* About this exercise *
In the entries below, count every line containing "sublattice". Reply with the number alone.

* Supplied entries *
These calculated values have been blurred a little, so none is exact

At the approximate HSE06 level, the O_S–V_S complex in the 0 charge state in ZnS (zinc-blende) shows a migration enthalpy (in all three dimensions) of 3.02 eV.

At the approximate HSE06 level, the Hf_In substitutional defect paired with the Ga vacancy at nearest-neighbour distance in InGaZnO4 (P2/m) (an ordered alloy) (remark: Hf_In–v_Ga can rearrange into a lower defect; v_Ga(-2) can rearrange into a lower defect; v_Ga can rearrange into a lower defect) shows a fixed-charge binding energy for Hf_In(+1) + v_Ga(-2) → Hf_In–v_Ga(-1) of 0.94 eV.

According to approximate HSE06, Sc at a site normally held by Si in the first coordination shell of Be on the Si sublattice in 4H-SiC (P63mc) (remark: Be_Si–Sc_Si can rearrange into a lower defect) has a binding energy of the pair in charge state 0 of 0.87 eV.

At the approximate r2SCAN level, Na_i carrying total charge +1 in ZnTe (F-43m) (zinc-blende) shows a long-range migration barrier (in all three dimensions) of 0.61 eV.

At the approximate r2SCAN level, La-site Be with an adjacent La vacancy, q = -4 in La2O3 (P-3m1) (hexagonal) (remark: The guest and the vacancy have formal charges of one sign, so they may repel, and be kept together only by the definition) shows a kinetic barrier to long-range diffusion (within the (0 0 1) plane) of 1.34 eV.

At the approximate HSE06 level, the Zn_Si-Co_i complex in diamond cubic Si (Fd-3m) shows a 0/-1 level relative to the VBM of 0.04 eV.

At the approximate HSE06 level, tungsten on the hafnium site in HfO2 (Pca21) shows a position of the -1/-3 level above the VBM of 4.99 eV.

At the approximate HSE06 level, Hf at an Al site next to substitutional Hf on the Al sublattice in α-Al2O3 shows a pair binding energy (Hf_Al(-1) + Hf_Al(-1) → Hf_Al–Hf_Al(-2)) of 2.21 eV.

At the approximate r2SCAN level, Be interstitial with charge +2 in HfZrO4 (ordered ferroelectric) shows a migration barrier (along [1 0 0]) of 0.36 eV.

At the approximate HSE06 level, the F interstitial directly beside the In_Ge substitutional defect in germanium shows a binding energy (positive if they attract) (between neutral defects) of 1.13 eV.

According to approximate HSE06, an O_i interstitial in bixbyite In2O3 has a thermodynamic +1/0 level above the valence band of 0.39 eV.

At the approximate HSE06 level, Al on Si's site next to O on N's site in sinoite (Si2N2O) shows a neutral-state association energy of 5.49 eV.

* Answer to the exercise *
2